Your objective
Each line below that includes the word "depth" is to be reported.

Data section
——————
First-principles data

DFT (r2SCAN) predicts that an O atom (bonded to 1 Ga and 3 Zn; 2.67 Å from the defect) at interstitial H (charge +1; as a hydroxyl; nearest metals Zn at 2.5 Å, Zn at 2.5 Å, In at 2.7 Å, Ga at 3.0 Å and Ga at 3.0 Å) in a-InGaZnO4 model prepared by cooling at 270 K/ps (remark: not checked against measurements; a learned potential made the glass; without the cell's charged background, about 0.2 eV higher per unit of positive charge; with the core hole its sign may differ) has a ΔEB(O 1s, initial state) with respect to the pristine-film O average of 0.25 eV and an initial-state ΔBE(O 1s) vs. the same atom without the defect of 0.15 eV. detailed balance with unit sticking on r²SCAN+rVV10//rev-vdW-DF2 gives atomic F adsorbed on Si/Ti-terminated Ti5Si3(0001) (remark: the same calculation in rev-vdW-DF2 missed its lab check on binding energies; run without spin, with rev-vdW-DF2's change with spin added; the program warned about an electronic state) a common logarithm of the desorption rate coefficient k_des in s⁻¹ at 200 °C of -53.2, a common logarithm of the desorption rate coefficient k_des in s⁻¹ at 300 °C of -41.3 and a common logarithm of the desorption rate coefficient k_des in s⁻¹ at 400 °C of -33.0. harmonic transition-state theory on rev-vdW-DF2 gives the decomposition of a surface-bound C6 chain to 2 CCC adsorbates on the (0001) surface of ruthenium (chain-C6: a chain of bare carbon atoms) (remark: this method missed its lab check on barriers) a log10 k_fwd (s⁻¹) at 200 °C of -0.3, a log10 k_fwd (s⁻¹) at 300 °C of 1.8, a log10 k_fwd (s⁻¹) at 400 °C of 3.3 and a log10 of the reverse rate coefficient in s⁻¹ per surface site at 300 °C, for unit coverages of the reacting species of -1.0. DFT (r2SCAN) gives Pt_Ti-V_Ti in C54 titanium disilicide (Fddd, #70) (in the lowest form on its migration path) (remark: a rival form or path lies close; not checked against measurements) a lowest principal elastic dipole moment (positive sign: defect expands the lattice) of -10.1 eV, an intermediate principal elastic dipole component (sign convention: positive = expansive) of -6.1 eV and a maximum eigenvalue of the elastic dipole tensor Pij (positive = expansive) of 0.1 eV. rev-vdW-DF2 gives trisilylamine adsorbed on bare cubic TaN(100), distorted (coverage 0.65 per nm², intact) (remark: the same calculation in r2SCAN+rVV10 missed its lab check; the thin slab distorts; the surface is metastable, as it has a lower form; at best metastable, as a reacted form is lower in r2SCAN+rVV10; a bond of the surface opens) an adsorption energy, negative when adsorption is favourable of -2.11 eV. DFT-PBEsol predicts that the A step (close-packed, with a square microfacet) on the (111) surface of Pt (Fm-3m) (unreconstructed, one layer high, from the vicinal (557) surface with terraces 13.6 Å wide) (remark: rough, as it depends on the slab's thickness; such dipoles came out smaller than the few measured ones) has a step dipole moment per repeat unit (positive when it reduces the work function) of 0.068 D. hybrid DFT (HSE06) gives wurtzite Ga0.75Sc0.25N with Y on 4.17% of the cation sites (stress-free, one quasi-random Ga34Sc12Y2N48 cell) (remark: not checked against measurements) a vL along c at constant D of 7.18 km/s. RPBE//rev-vdW-DF2 gives Al(C2H5)3I(ads) → Al(C2H5)3(ads) + I(ads) on Al-terminated Al3Ta(110) (remark: only an estimate, as no saddle converged) an activation energy (Ea) relative to the adsorbed reactant state of 0.28 eV. hybrid DFT (HSE06) gives interstitial C near the interface of SiO2 with the polar 4H-SiC faces, (0001) and (000-1) (0.9 Å into the amorphous SiO2 from interface 2, the C face, (000-1), of 4H-SiC against SiO2, bonded to 2 O + 1 Si at charge +1, bonded to 2 O + 2 Si at charge -2, Fermi level at the VBM of 4H-SiC, against graphite) (remark: one site in one model; includes a wider rearrangement of the stack; the defect moves or rebonds away from this site; not converged with the cell's size; not checked against measurements) an E_form(q = -2) of 9.54 eV. r²SCAN+rVV10 gives the band of the antisymmetric Si-H stretch of SiH3 bonded to Si (one mode per cell) at the reacting site before the step SiH3* → SiH* + H2(g) (at two bonded surface atoms (Si-SiH3 and Si-H)) on otherwise hydrogen-terminated Si(110) surface (1.3 nm² cell) an average length of the bonds undergoing the stretching vibration of 1.487 Å and a bond-parallel Cartesian force constant k∥ between the two bonded atoms of 16.4 eV/Å². DFT (r2SCAN) predicts that an O atom (bonded to 2 Ga and 2 Zn; to 2 Ga and 1 Zn without the defect; 3.15 Å from the defect) at an O vacancy (charge 0; the missing O was bonded to 2 Ga and 1 Zn; nearest metals Ga at 1.6 Å, Ga at 1.6 Å, Zn at 2.9 Å, Zn at 3.4 Å and Zn at 3.4 Å) in amorphous Ga-Zn-O with Ga:Zn = 1:2 (remark: not checked against measurements; a learned potential made the glass; includes a lasting rearrangement of the glass; with the core hole its sign may differ) has a ΔEB(O 1s, initial state) with respect to the pristine-film O average of 0.26 eV and an initial-state ΔBE(O 1s) vs. the same atom without the defect of 0.16 eV. DFT-PBEsol gives Ru on Ni's site in MnP-type NiSi (Pnma) (remark: not checked against measurements) a trace of the relaxation volume tensor of 5.4 Å3, a biaxial strain coefficient of the formation energy, (001) plane, tensile strain positive of -4 meV/% and a ∂E_form/∂ε for [100] uniaxial loading with free lateral relaxation, tensile strain positive of -33 meV/%. HSE06 + Boltzmann transport with a constant relaxation time predicts that C14 Laves phase Li2Ca (P63/mmc) (r2SCAN structure) (remark: the same calculation in r2SCAN missed its lab check on Hall coefficients for a constant mean free path; a component's sign depends on the scattering that is assumed) has an ordinary low-field Hall coefficient RH for B ∥ a at 295 K (negative for electrons) of -2.55 ×10⁻¹⁰ m³/C, an ordinary Hall resistivity per unit field ρH/B at 295 K for weak B along c (negative for electron-like conduction) of -2.48 ×10⁻¹⁰ m³/C and a direction-averaged initial slope dρ_H/dB of the ordinary Hall resistivity at 295 K (negative if electron-like) of -2.52 ×10⁻¹⁰ m³/C. r²SCAN+rVV10 predicts that iPrOH adsorbed on bare NiAl(110) (coverage 1.08 per nm², intact) (remark: this method missed its lab check) has an adsorption energy, negative when adsorption is favourable of -0.94 eV. PBE0-D3(BJ) predicts that gaseous Cr(CO)5(PH3) has a dipole moment of 3.67 D, an energy of the highest occupied molecular orbital of -6.87 eV, a calculated energy difference between the LUMO and the HOMO of 5.49 eV, a ZPE of 187.4 kJ/mol, a S⦵(298 K) of 483 J/(mol K) and an ω of the strongest IR band (harmonic) of 2070 cm⁻¹. scalar-relativistic CCSD(T) predicts that the Se + Ru system (two neutral atoms in free space) (lowest electronic state found, spin-unrestricted) (remark: unlike r2SCAN's) has a number of excess majority-spin electrons at a distance of 1.2 Å of 0.00 and a number of excess majority-spin electrons at a distance of 1.8 Å of 0.00. ωB97M-V//ωB97X-D3(BJ) predicts that the gas-phase dissociative ionization e⁻ + nPrNH2 → nPr⁺ (rearranged) + NH2 + 2 e⁻ (parent molecule: propylamine) has a minimum energy thermochemically required for the reaction at 0 K of 10.69 eV. hybrid DFT (HSE06) gives a regular As-As bond with added F near the interface of Al2O3 on As-terminated In0.5Ga0.5As(001) (1.2 Å into the In0.5Ga0.5As from interface 1, the upper As-terminated (001) face of In0.5Ga0.5As against Al2O3) (remark: one site in one model; the passivant doesn't stay bonded at the defect) a total spin magnetic moment (q = +1) of 0.00 μ_B, a minimum bond length at the F atom (F–Al bond), charge state +1 of 1.882 Å and an IAO atomic charge of F for the defect in charge state +1 of -0.54 e. B2GP-PLYP-D3(BJ)//ωB97X-D3(BJ) gives the formation of the TaF(NH2)⁺/F⁻ ion pair in electron collisions with free TaF2(NH2) molecules (remark: not checked against measurements; a ground state's spin is unsure) a minimum energy thermochemically required for the reaction at 0 K of 10.44 eV. DD-r²SCAN gives a Pd_Si center in 4H-carborundum (in its lowest form at each charge) (remark: not checked against measurements) a relaxation volume ΔV_rel of the -1 charge state, Fermi energy at the valence band edge of 7.6 Å3, a relaxation volume (charge state -1, electron reservoir at the CBM) of 7.1 Å3, a biaxial strain coefficient of the formation energy ((001) plane, tensile strain positive) in charge state -1, Fermi energy at the valence-band maximum of -164 meV/% and a strain coefficient of the formation energy for uniaxial stress along [100], tension positive, charge state q = -1, EF = VBM of -65 meV/%. optB88-vdW//rev-vdW-DF2 gives the reaction Rh(Cp)* + O* → Rh(cyclo[CCHCHCHCH])* + OH* on Rh(111) (remark: the same calculation in rev-vdW-DF2 missed its lab check) a ΔE‡ from the separately adsorbed reactants of 1.65 eV. ωB97M-V//ωB97X-D3(BJ) gives gaseous ZrI (name: zirconium monoiodide) (remark: a ground state's spin is unsure) a VIE of 6.49 eV. DFT (r2SCAN) gives wurtzite Al0.75Sc0.25N containing 12.5 at.% boron relative to total cations (stress-free, one quasi-random Al30Sc12B6N48 cell) an ε11^S (static, ⊥ c) of 10.58 and a static dielectric constant along c at fixed strain of 13.97. transition-state theory on rev-vdW-DF2//r²SCAN+rVV10 gives the reaction [C5HF6O2]* + Ru(tmm)(CO)3 → [C5HF6O2]Ru(tmm)(CO)2* + CO (Ru(tmm)(CO)3 = tricarbonyl(trimethylenemethane)ruthenium) at a full inhibitor layer of hexafluoroacetylacetone (enol) (bound by Hhfac → C5HO2F6* + ½ H2; 2.7 per nm²) on bare copper(111) (1.48 nm² cell, gas at 10 Pa) (remark: not checked against measurements; an unconfirmed saddle; the separated products may be too high; with estimated vibrations) a base-10 logarithm of the per-site net rate in s⁻¹ at 150 °C, assuming no competing reactions of -24.5, a base-10 logarithm of the per-site net rate in s⁻¹ at 250 °C, assuming no competing reactions of -19.9 and a base-10 logarithm of the per-site net rate in s⁻¹ at 350 °C, assuming no competing reactions of -16.8.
Calculations on Br2Cl2CrRb2 (space group I4/mmm, No. 139) with r2SCAN+SOC yield a density of states within about 0.2 eV of the Fermi level of 0.140 states/eV per atom, a largest spin moment on one atom of 3.802 μB and a largest orbital moment on one atom, in size of 0.015 μB.

Calculations on Cu4HfYZr6 (space group I4mm, No. 107) with DFT (LDA) yield a density of states within about 0.4 eV of the Fermi level of 0.716 states/eV per atom.

Calculations on AgRh2CoAl4 (space group R-3m) with DFT-r2SCAN yield a formation energy of -0.65 eV per atom.

With DFT-PBEsol, we obtain for Cr5TlV6 (space group Immm, No. 71) (remark: doubtful: the average over energy may be far from the value at the Fermi level itself, and can even change the other way) a density of states within about 0.4 eV of the Fermi level of 0.866 states/eV per atom.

DFT results

## OH-covered Cu2O(100) (5.6 bridging OH per nm²), a model for native Cu oxide, inhibitor layer of ethanol (bound by EtOH + OH* → C2H5O* + H2O), surface cell area 1.43 nm²
r2SCAN+rVV10 results
remark: this method missed its lab check on layers' densities and losses
reaction energy per newly adsorbed molecule as the surface density rises from 4.2 to 4.9 molecules/nm²: -0.18 eV
reaction energy per newly adsorbed molecule as the surface density rises from 4.9 to 5.6 molecules/nm²: -0.21 eV

## Ba-doped m-ZrO2 (P21/c), 9.38 cat% Ba, with 4.69% compensating O vacancies, σ = 0, single SQS configuration, Zr29Ba3O61
r2SCAN+rVV10 results
effective coordination number of barium: 6.5
mean Ba bond length: 2.587 Å
effective coordination number of zirconium: 6.3
mean Zr bond length: 2.133 Å
effective coordination number of oxygen: 3.1
mean O bond length: 2.136 Å

## gas-phase reaction e + ZnCl(OH) → Zn(OH) + Cl⁺ + 2e
PBE0-D3(BJ)//ωB97X-D3(BJ) results
remark: not checked against measurements
thermodynamic threshold energy at 0 K: 17.39 eV

## dissociation of adsorbed Al(N(CH3)2)Cl2 into adsorbed Al(N(CH3)2)Cl and Cl on Al/Ir-terminated IrAl(110)
harmonic transition-state theory on r2SCAN+rVV10//rev-vdW-DF2 results
remark: the same calculation in rev-vdW-DF2 missed its lab check on barriers
log10 of the forward rate constant in s⁻¹ at 200 °C: 9.5
log10 of the forward rate constant in s⁻¹ at 300 °C: 10.1
log10 of the forward rate constant in s⁻¹ at 400 °C: 10.6
log10 k_b (s⁻¹ per site, unit coverages) at 300 °C: 9.4
log10 of the fraction of gas-phase collisions with the surface that lead to reaction at 300 °C: 0.0

## reaction Mo((CH3)3CN)2(N(CH3)2)2(NH2)* → Mo((CH3)3CN)2(N(CH3)2)2(NH)* + H* on Mo/N-terminated β-Mo2N(001)
RPBE//rev-vdW-DF2 results
remark: this method puts whole depositions too far uphill
reaction energy with each species adsorbed separately: -0.38 eV

## gaseous PbBr
PBE0-D3(BJ) results
remark: spin-orbit coupling is treated only roughly
r(Pb-Br) between the central atom and the ligand: 2.600 Å
IAO partial charge of the central Pb atom: 0.35 e
net atomic charge of the central lead atom by Bader partitioning: 0.54 e

## H/Si(100)-(2×1) at 1 ML coverage (one H on each dimerized Si), band of the N-C stretch of CH2 bonded to C and N (mixed with the N-C stretch of CH3 bonded to N; skeletal bend at Si bonded to N and three Si; one mode per cell) at the reacting site after the step Si-H* + Hf(NEtMe)4 → Si-NEtMe* + HfH(NEtMe)3, 1.2 nm² surface cell
r2SCAN+rVV10 results
remark: not checked against measurements; this method's intensities are noisy on Si and Ge, and weak ones by twofold or more; the product may have lower forms
IR intensity per cell with the field normal to the surface: 2.6 km/mol

## 2H-MoSe2 in No. 194, hafnium substitutional on molybdenum (HfMo)
hybrid DFT (HSE06) results
no-phonon line energy for hole trapping by the defect in charge state -2: 0.73 eV
relaxation energy for hole capture in charge state -2: 0.05 eV
emission maximum assuming radiative hole capture by a center of charge -2: 0.68 eV
FWHM at 300 K of the luminescence from hole capture by a centre of charge -2: 0.12 eV

## InAs (space group F-43m) doped with Mg to 1.1×10²¹ cm⁻³ (6.25% substitution of In), neutral dopant repeated periodically, cell clamped at the dopant-free r2SCAN+rVV10 lattice, SO coupling ignored
TASK on r2SCAN geometries results
remark: not checked against measurements
E_V − E_F: 0.271 eV
Fermi level position below the conduction band minimum: 1.116 eV

## gas-phase reaction MnCp(CO)2(NCMe) → MnCp(CO)(NCMe) + CO, NCMe: acetonitrile
CCSD(T)//PBE0-D3(BJ) results
reaction enthalpy for bond cleavage at 298 K: 184.3 kJ/mol

## amorphous In-Ga-Zn oxide (In:Ga:Zn = 1:1:2), Zn atom (bonded to 4 O; 2.40 Å from the defect) at interstitial H (charge -1; as a hydroxyl; nearest metals Zn at 2.3 Å, Zn at 2.4 Å, In at 2.5 Å, Zn at 2.8 Å and Zn at 3.1 Å)
HSE06 on r2SCAN geometries results
remark: such values missed their lab check; a learned potential made the glass; metals trap two of the electrons, and in HSE06 such forms are almost never as stable as charge +1
⁶⁷Zn quadrupole coupling C_Q (eQV_zz/h): -16.9 MHz

## non-crystalline InGaZnO4, O atom (bonded to 3 In; 2.71 Å from the defect) at an O vacancy (charge 0; the missing O was bonded to 3 In and 1 Ga; nearest metals Ga at 1.8 Å, In at 2.0 Å, In at 2.3 Å, In at 2.6 Å and Ga at 3.6 Å)
HSE06 on r2SCAN geometries results
remark: such values missed their lab check; a learned potential made the glass; it may ionize in a larger cell
¹⁷O QCC (C_Q): 5.28 MHz

## amorphous HfO2 with 6.7 OH per nm², reaction Hf(MeCp)2Me2 → Hf(MeCp)2Me* + Me* (Hf(MeCp)2Me2 = dimethylbis(methylcyclopentadienyl)hafnium), 1.19 nm² cell
optB88-vdW//r2SCAN+rVV10 results
remark: not checked against measurements; one patch of a glass that a learned potential made; other bonds change too
adsorbed-product state energy with respect to the isolated reactants (with annealing of the surface): -1.13 eV

## three-Ga-backed N dangling-bond trap near the SiO2-on-GaN(1-100) interface, depth in GaN = 0.9 Å, relative to interface 2
hybrid DFT (HSE06) results
remark: one site in one model; this method failed its lab check on Si and SiC
Fermi level position above the GaN VBM where the stable charge state changes between 0 and -1: 1.46 eV
trap depth below the GaN conduction band edge, 0/-1 transition: 1.75 eV
(0/-1) charge transition level above the a-SiO2 VBM: 2.73 eV
separation between the amorphous SiO2 conduction-band edge and the 0/-1 trap level, E_C − E_t: 4.74 eV

## free-standing GeO2(001) (α-PbO2-type parent phase, Pbcn, No. 60, thickness of 3 cation layers), hkl relative to a 4.3 Å × 5.3 Å × 4.8 Å cell, unpassivated
LDA on r2SCAN+rVV10 geometries results
remark: not checked against measurements
bulk energy difference ΔE (parent crystal minus P42/mnm rutile): 91.3 meV per cation

## bare (001) face of TiSi2 in the C54 structure (Strukturbericht notation), reaction MoO2Cl2 → MoO2Cl* + Cl* at a full inhibitor layer of butanal (bound by butanal → C4H7O* + H*; 3.8 per nm²), less one molecule per cell,, surface cell area 1.57 nm²
rev-vdW-DF2//r2SCAN+rVV10 results
remark: not checked against measurements; an unconfirmed saddle; the inhibitors move aside, over an unknown barrier; the slab has a lower form
E_TS − E(separated reactants): -2.15 eV
ΔE‡ (from the adsorbed state): 0.83 eV

## GeCl4/Ge(100) adsorption system, bare p(2×2) substrate with buckled dimers, non-dissociative adsorption, θ = 0.78 nm⁻²
HSE06-D3//r2SCAN+rVV10 results
remark: the same calculation in r2SCAN+rVV10 missed its lab check; at best metastable, as a reacted form is lower in r2SCAN+rVV10
adsorbate binding energy E_b (more negative = stronger binding): -0.65 eV

## a-Ga-Zn-O (cation ratio Ga:Zn = 5:1), O atom (bonded to 3 Ga; 2.73 Å from the defect) at an O vacancy holding one H (charge +1; as H on metal; the missing O was bonded to 3 Ga; nearest metals Ga at 1.8 Å, Ga at 2.0 Å, Ga at 2.0 Å, Zn at 3.2 Å and Ga at 3.4 Å)
DFT (r2SCAN) results
remark: such values missed their lab check; a learned potential made the glass; includes a lasting rearrangement of the glass
¹⁷O QCC (C_Q): 5.69 MHz
quadrupolar asymmetry parameter η_Q: 0.39

## bare Cu(111), reaction C5H4N* + H2O → pyridine + OH* at a full inhibitor layer of pyridine (bound by pyridine → C5H4N* + ½ H2; 4.7 per nm²), 1.48 nm² cell, gas at 10 Pa
transition-state theory on optB88-vdW//r2SCAN+rVV10 results
remark: r2SCAN+rVV10 missed its lab check on layers' densities and losses; a higher saddle may lie on the way
log10 of the site-normalized net reaction rate in s⁻¹ at 150 °C, with competing channels neglected: -6.8
log10 of the site-normalized net reaction rate in s⁻¹ at 250 °C, with competing channels neglected: -5.3
log10 of the site-normalized net reaction rate in s⁻¹ at 350 °C, with competing channels neglected: -4.3
log10 of the site-normalized net reaction rate in s⁻¹ at 450 °C, with competing channels neglected: -3.6

## the second transition state in the aqueous cleavage of the Si-O bond of Si-OH at a corner of the cube Si8O12, whose other corners bear H (a cluster model of SiO2) by HF2⁻, 3 further explicit waters, etchant at 1 mol/L, associative path; at this point: Si-O breaks
ωB97M-V/SMD//B3LYP-D4 results
WBI of the Si–O bond to the leaving group: 0.21
intrinsic atomic orbital (IAO) charge on the Si center: 1.97 e
IAO-derived partial atomic charge on the O being displaced: -0.77 e

## metathesis reaction TiCl4 + Al(CH3)3 → Ti(CH3)Cl3 + Al(CH3)2Cl in the gas phase
PW6B95-D3(BJ)//ωB97X-D3(BJ) results
remark: not checked against measurements
H(TS) − ΣH(isolated starting reactants) at 298 K for step 2 of 2 on the singlet path: -22.8 kJ/mol

## clean W(110), reaction [C2H5O]* + Hf(MeCp)2Me(OMe) → Me* + [C2H5O]Hf(MeCp)2(OMe) (Hf(MeCp)2Me(OMe) = methoxo(methyl)bis(methylcyclopentadienyl)hafnium) at a full inhibitor layer of ethanol (bound by EtOH → C2H5O* + ½ H2; 6.7 per nm²), surface cell area 1.48 nm²
r2SCAN+rVV10 results
remark: an inhibitor lifts off the surface, over an unknown barrier; includes a rearrangement of the surface
transition-state Bader charge of the reacting W atom: -0.03 e
transition-state Bader charge of the reacting O atom: -1.22 e
transition-state Bader charge of the reacting Hf atom: 2.42 e
transition-state Bader charge of the reacting C atom: -0.43 e

## amorphous SiO2 film surface with an areal OH density of 4.1/nm², reaction O-[C3H9Si]* + Ta(NMe2)5 → O-Ta(NMe2)4* + [C3H9Si]NMe2 (Ta(NMe2)5 = pentakis(dimethylamido)tantalum) at a full inhibitor layer of (dimethylamino)trimethylsilane (bound by SiMe3(NMe2) + H* → SiC3H9* + C2H7N; 2.8 per nm²), less one molecule per cell,, lateral cell area 1.45 nm², under 10 Pa of gas
transition-state theory on optB88-vdW//r2SCAN+rVV10 results
remark: not checked against measurements; a higher saddle may lie on the way; one patch of a glass that a learned potential made; the slab has a lower form; with estimated vibrations
log10[k(250 °C)/s⁻¹] for the adsorbed precursor state reacting: -17.7

## 4-formula-unit SrTiO3 perovskite supercell with 1 Zr substituted for Ti, epitaxial (110) film, +2% misfit strain, single-domain P1 phase, pseudocubic frame with a ≤ b, at 0 K and constant strain
r2SCAN+rVV10 with PBEsol's Born charges and ε∞ results
remark: this method missed its lab check; for one orientation of the dopants; the field probably drives it into or near another form; the cell is polar, so this may be a frozen ferroelectric's response; r2SCAN+rVV10 missed a lab check of how strain shifts anatase's soft mode; omits the quantum motion that keeps real SrTiO3 non-polar
field-induced polarization perpendicular to the film at 1 MV/cm, for the softer field polarity: 18.50 μC/cm2
electrostatic energy density stored at 1 MV/cm in the dielectrically softer direction along the film normal: 9.03 J/cm³

## COOH on Si-terminated Mo5Si3(110)
RPBE//rev-vdW-DF2 results
remark: the same calculation in rev-vdW-DF2 missed its lab check
energy of formation from H2O(g), CH4(g) and H2(g): 1.97 eV

## gaseous GaMe2(acac)⁺, doublet, cation of: (acetylacetonato)dimethylgallium
ωB97X-D3(BJ) results
min. Ga-C distance (centre to ligand): 1.934 Å
maximum centre-to-ligand Ga–C distance: 2.296 Å
central atom–ligand distance d(Ga–O): 1.854 Å
bond angle ∠(C–Ga–C): 103 degrees
narrowest C–Ga–O angle: 98 degrees
largest C–Ga–O bond angle: 127 degrees

## pseudomorphic Co overlayer on Ni(110)
r2SCAN+rVV10 results
remark: this method missed its lab check on wetting; the program warned about an electronic state; the reference is hcp Co, though this method puts fcc lower
energy per atom to add ML 1, referenced to strain-free bulk metal (negative if wetting): 0.00 eV
layer 2 addition energy per atom, relative to the equilibrium bulk metal: 0.08 eV
layer 3 addition energy per atom, relative to the equilibrium bulk metal: -0.05 eV
surface energy change Δγ at 1 ML, with the film metal referenced to its bulk: 0.00 J/m^2

## 180° domain wall on the (11-20) plane in wurtzite BN, armchair inversion domain wall, biaxial strain of +2% normal to the polar axis
DFT (PBEsol) results
remark: not checked against measurements
domain wall energy per unit area: 854.9 mJ/m²
ΔP between the adjacent domains: 413.5 μC/cm2

## monoclinic ZrO2 in No. 14, complex of an oxygen-site vacancy and a hydrogen interstitial (V_O–H_i), charge +1, at a 3-fold site of O, C1 symmetry, local vibrational mode: the highest of 2
DFT (r2SCAN) results
remark: the H fills the vacancy
H→D isotope shift of the defect's harmonic vibrational frequency: -371.9 cm⁻¹
ν(H)/ν(D) (harmonic, H → D at the defect): 1.393

## non-defect Si–Si bond near the interface of Si(001) covered by Si4O5N2, 1.0 Å into the Si from interface 1, total charge 0, reaction: among the atoms of Si-Si + HCl, a step that breaks Si-Si and Cl-H and forms Si-H, Si-Cl and Si-H
RPBE results
remark: one path at one site in one model; a more direct path may be much lower; not checked against measurements
forward reaction barrier: 1.38 eV
E_TS − E_FS: 0.77 eV

## polar orthorhombic (space group No. 29) HfO2 co-substituted with Gd (12.5% of cation sites) and Ti (6.25% of cation sites) plus compensating O-site vacancies (3.12% of O sites), fully relaxed at zero stress, one Hf26Gd4Ti2O62 special quasirandom structure, uniform switching path that exchanges the polar and spacer layers
DFT (r2SCAN) results
remark: not checked against measurements; the polar phase is strongly distorted
barrier height for polarization switching: 54.9 meV per formula unit
E_reversed − E_initial (dopants fixed in place): 49.7 meV per formula unit
P_s along c (ΔP/2): 37.3 μC/cm2

## gas-phase dissociative electron attachment e⁻ + SnH3(OiPr) → SnH3 + OiPr⁻
ωB97M-V//ωB97X-D3(BJ) results
remark: not checked against measurements
thermodynamic threshold energy at 0 K: 1.57 eV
——————
Task answer
## three-Ga-backed N dangling-bond trap near the SiO2-on-GaN(1-100) interface, depth in GaN = 0.9 Å, relative to interface 2
trap depth below the GaN conduction band edge, 0/-1 transition: 1.75 eV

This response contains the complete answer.